— Exercise —
Below are the records; copy exactly the stretch from the line containing "eV per atom |" through the line containing "16 Å^3/atom |", both ends included, and nothing else.

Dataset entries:
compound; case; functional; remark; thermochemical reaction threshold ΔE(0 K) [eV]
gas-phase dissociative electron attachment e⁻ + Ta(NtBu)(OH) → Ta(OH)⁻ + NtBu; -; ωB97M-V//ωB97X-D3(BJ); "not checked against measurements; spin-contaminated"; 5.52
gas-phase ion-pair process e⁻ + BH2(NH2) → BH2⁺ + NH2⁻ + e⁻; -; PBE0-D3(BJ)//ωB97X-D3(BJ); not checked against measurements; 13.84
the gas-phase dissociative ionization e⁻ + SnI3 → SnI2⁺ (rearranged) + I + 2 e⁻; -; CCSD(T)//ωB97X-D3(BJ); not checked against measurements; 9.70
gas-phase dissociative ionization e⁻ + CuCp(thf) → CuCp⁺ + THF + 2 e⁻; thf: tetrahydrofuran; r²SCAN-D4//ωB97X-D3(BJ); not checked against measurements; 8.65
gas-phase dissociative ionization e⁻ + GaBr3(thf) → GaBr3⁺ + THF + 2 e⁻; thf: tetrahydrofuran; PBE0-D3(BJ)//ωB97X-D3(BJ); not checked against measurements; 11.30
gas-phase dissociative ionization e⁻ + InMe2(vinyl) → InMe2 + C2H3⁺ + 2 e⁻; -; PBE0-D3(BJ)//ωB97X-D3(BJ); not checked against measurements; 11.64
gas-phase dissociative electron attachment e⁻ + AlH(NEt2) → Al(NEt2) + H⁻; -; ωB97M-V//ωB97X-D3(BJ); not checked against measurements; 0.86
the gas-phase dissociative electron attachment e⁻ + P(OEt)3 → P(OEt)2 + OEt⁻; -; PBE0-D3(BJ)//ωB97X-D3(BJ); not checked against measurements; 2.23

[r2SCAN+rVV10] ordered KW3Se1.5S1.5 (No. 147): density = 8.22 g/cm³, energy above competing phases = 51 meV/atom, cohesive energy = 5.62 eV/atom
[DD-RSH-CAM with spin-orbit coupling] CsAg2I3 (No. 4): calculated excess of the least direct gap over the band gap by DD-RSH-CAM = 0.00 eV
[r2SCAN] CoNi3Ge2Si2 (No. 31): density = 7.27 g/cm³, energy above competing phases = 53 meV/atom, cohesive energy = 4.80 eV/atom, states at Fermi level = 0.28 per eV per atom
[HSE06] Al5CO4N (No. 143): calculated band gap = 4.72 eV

--

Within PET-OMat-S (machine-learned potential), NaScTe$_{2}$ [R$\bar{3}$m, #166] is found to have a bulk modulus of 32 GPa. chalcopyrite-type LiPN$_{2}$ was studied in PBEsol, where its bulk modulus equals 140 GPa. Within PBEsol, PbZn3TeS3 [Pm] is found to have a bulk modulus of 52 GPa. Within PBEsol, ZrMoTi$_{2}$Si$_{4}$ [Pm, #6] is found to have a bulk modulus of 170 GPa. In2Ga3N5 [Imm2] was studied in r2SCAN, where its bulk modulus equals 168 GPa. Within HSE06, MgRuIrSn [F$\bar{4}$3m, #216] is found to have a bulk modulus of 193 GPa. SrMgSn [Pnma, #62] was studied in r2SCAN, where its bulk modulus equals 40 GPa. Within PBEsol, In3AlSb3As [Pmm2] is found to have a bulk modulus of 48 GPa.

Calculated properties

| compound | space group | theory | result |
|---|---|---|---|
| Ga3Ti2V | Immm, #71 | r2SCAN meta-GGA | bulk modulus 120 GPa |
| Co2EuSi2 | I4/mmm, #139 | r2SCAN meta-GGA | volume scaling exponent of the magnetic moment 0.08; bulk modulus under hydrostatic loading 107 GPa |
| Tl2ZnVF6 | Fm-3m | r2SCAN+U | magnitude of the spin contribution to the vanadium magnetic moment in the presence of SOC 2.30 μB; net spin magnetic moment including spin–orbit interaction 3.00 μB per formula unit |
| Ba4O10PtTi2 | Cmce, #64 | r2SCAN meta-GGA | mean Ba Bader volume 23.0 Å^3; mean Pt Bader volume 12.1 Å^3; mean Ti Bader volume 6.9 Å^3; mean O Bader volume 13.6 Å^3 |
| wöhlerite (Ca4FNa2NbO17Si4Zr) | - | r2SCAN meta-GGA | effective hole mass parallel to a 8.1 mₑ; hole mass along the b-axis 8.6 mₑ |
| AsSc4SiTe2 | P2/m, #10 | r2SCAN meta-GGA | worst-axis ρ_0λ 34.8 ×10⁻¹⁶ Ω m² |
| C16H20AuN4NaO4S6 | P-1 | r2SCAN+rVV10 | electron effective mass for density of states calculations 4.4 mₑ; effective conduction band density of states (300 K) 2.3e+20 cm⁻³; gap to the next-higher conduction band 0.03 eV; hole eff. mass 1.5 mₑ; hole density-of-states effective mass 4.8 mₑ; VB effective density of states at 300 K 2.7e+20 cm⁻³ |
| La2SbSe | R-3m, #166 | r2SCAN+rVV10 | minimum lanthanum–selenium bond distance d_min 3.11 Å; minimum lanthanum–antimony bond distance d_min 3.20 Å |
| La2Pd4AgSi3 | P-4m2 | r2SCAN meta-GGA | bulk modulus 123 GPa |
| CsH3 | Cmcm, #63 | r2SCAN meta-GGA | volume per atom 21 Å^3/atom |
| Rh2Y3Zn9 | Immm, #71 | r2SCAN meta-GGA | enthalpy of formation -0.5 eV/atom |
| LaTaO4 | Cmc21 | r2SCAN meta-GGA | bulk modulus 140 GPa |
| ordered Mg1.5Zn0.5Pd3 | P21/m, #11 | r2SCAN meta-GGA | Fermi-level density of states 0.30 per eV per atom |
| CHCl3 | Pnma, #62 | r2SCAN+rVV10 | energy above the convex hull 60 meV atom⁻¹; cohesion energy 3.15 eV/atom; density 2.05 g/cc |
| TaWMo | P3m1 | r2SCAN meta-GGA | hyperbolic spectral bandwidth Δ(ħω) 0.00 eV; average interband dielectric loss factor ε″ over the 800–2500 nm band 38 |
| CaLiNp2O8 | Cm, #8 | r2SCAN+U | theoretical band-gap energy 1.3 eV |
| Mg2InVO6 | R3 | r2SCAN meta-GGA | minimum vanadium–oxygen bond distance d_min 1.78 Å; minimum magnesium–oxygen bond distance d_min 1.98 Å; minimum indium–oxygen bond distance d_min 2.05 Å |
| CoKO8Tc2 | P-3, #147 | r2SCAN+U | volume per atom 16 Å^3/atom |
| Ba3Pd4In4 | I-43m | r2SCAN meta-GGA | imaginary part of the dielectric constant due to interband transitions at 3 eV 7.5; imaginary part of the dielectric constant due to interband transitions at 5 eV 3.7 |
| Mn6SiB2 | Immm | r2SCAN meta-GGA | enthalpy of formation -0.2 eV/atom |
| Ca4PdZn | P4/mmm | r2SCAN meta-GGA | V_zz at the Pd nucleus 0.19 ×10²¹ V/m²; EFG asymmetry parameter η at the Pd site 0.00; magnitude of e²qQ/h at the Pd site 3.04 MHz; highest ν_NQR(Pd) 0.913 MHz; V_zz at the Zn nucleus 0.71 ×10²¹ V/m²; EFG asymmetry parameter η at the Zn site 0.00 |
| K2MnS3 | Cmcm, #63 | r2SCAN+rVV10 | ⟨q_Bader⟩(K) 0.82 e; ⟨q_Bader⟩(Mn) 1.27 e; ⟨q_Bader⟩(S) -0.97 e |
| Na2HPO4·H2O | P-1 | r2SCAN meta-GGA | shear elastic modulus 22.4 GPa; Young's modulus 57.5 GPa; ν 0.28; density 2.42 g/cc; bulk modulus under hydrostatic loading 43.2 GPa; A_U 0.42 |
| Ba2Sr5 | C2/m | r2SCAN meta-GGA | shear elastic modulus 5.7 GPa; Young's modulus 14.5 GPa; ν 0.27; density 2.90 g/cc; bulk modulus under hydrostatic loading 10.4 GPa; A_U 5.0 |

— The answer —
| ordered Mg1.5Zn0.5Pd3 | P21/m, #11 | r2SCAN meta-GGA | Fermi-level density of states 0.30 per eV per atom |
| CHCl3 | Pnma, #62 | r2SCAN+rVV10 | energy above the convex hull 60 meV atom⁻¹; cohesion energy 3.15 eV/atom; density 2.05 g/cc |
| TaWMo | P3m1 | r2SCAN meta-GGA | hyperbolic spectral bandwidth Δ(ħω) 0.00 eV; average interband dielectric loss factor ε″ over the 800–2500 nm band 38 |
| CaLiNp2O8 | Cm, #8 | r2SCAN+U | theoretical band-gap energy 1.3 eV |
| Mg2InVO6 | R3 | r2SCAN meta-GGA | minimum vanadium–oxygen bond distance d_min 1.78 Å; minimum magnesium–oxygen bond distance d_min 1.98 Å; minimum indium–oxygen bond distance d_min 2.05 Å |
| CoKO8Tc2 | P-3, #147 | r2SCAN+U | volume per atom 16 Å^3/atom |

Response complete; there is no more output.